What you need to do =
Report each line from the records where the string "edges" turns up.

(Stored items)
◆ ◆ ◆ ◆ ◆

Calculated properties

When a (010)-oriented surface of Y₂NiAlO₆ in #14 (O-terminated, with O and Y beneath, from the bulk band edges) is calculated with HSE06, the IP is 7.17 eV.
We ran r2SCAN+rVV10 on the (110) surface of HgZn3Se4 in Pmn21 (ending in HgSe over ZnSe, from the bulk band edges) and found that its IP is 5.73 eV.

When monoclinic F11 Zn1 Zr2 (C2/c) is calculated with r2SCAN, the energy of formation is -3.4 eV per atom.
When monoclinic N5 Ti4 V1 (C2/m) is calculated with r2SCAN, the elastic constant (C44) is 184 GPa, the elastic constant (C55) is 196 GPa, the elastic constant (C66) is 226 GPa, the elastic constant (C15) is -9.8 GPa, the elastic constant (C25) is -22.2 GPa and the elastic constant (C35) is 36.3 GPa.
When monoclinic ordered GeTe0.5S0.5 (P2_1/m) is calculated with r2SCAN shifted to the HSE06 gap, the theoretical onset above band gap is 0.33 eV and the onset of direct absorption at 10 per μm is 1.33 eV.
When C3H6KNO5 (P21/c) is calculated with r2SCAN+rVV10, the gap slope with pressure is -51.0 meV/GPa, the theoretical gap slope with log volume is 1.27 eV, the theoretical least direct gap slope with log volume is 1.19 eV and the hydrostatic bulk modulus is 24.9 GPa.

◆ ◆ ◆ ◆ ◆

Task answer =
When a (010)-oriented surface of Y₂NiAlO₆ in #14 (O-terminated, with O and Y beneath, from the bulk band edges) is calculated with HSE06, the IP is 7.17 eV.
We ran r2SCAN+rVV10 on the (110) surface of HgZn3Se4 in Pmn21 (ending in HgSe over ZnSe, from the bulk band edges) and found that its IP is 5.73 eV.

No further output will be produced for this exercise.